What is being asked: For the word "palladium", return each line of the data in which it occurs.

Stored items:
+++

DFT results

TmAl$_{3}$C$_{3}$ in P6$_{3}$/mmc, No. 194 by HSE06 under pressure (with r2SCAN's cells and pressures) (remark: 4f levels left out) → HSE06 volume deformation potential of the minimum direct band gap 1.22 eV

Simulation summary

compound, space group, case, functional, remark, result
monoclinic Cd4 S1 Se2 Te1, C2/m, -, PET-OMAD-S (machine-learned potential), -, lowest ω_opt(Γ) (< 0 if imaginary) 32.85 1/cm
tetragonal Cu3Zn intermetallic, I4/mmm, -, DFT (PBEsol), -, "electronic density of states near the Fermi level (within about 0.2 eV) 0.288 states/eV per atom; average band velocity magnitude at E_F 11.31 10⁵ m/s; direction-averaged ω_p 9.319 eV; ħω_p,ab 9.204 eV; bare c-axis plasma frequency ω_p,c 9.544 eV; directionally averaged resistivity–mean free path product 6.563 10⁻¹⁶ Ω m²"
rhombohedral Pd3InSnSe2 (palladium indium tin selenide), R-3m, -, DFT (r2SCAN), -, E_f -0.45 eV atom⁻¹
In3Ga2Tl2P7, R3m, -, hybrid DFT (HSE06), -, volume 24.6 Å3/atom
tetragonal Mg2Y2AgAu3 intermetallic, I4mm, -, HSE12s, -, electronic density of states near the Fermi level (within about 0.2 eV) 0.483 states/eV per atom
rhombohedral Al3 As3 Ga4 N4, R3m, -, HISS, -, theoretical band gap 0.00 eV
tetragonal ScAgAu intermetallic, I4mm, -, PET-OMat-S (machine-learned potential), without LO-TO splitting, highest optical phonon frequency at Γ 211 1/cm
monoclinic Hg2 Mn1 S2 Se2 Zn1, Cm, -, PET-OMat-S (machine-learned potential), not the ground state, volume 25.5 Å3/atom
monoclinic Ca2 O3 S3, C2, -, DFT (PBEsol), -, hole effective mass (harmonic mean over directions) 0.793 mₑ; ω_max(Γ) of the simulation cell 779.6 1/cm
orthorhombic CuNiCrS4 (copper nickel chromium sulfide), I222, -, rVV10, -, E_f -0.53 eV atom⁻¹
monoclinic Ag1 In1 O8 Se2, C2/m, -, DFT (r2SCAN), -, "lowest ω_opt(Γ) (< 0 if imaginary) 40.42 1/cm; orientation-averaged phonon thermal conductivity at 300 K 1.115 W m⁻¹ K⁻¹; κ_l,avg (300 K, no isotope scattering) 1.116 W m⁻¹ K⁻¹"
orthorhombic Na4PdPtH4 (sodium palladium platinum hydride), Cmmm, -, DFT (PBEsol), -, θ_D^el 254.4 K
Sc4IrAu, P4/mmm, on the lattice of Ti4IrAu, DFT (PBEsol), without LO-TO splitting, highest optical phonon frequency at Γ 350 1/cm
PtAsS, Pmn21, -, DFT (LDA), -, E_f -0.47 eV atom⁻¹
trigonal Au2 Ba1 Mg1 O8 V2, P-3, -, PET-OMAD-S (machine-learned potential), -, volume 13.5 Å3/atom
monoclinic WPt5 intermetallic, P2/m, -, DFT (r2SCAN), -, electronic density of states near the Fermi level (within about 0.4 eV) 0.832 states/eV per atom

+++

Task output:
rhombohedral Pd3InSnSe2 (palladium indium tin selenide), R-3m, -, DFT (r2SCAN), -, E_f -0.45 eV atom⁻¹
orthorhombic Na4PdPtH4 (sodium palladium platinum hydride), Cmmm, -, DFT (PBEsol), -, θ_D^el 254.4 K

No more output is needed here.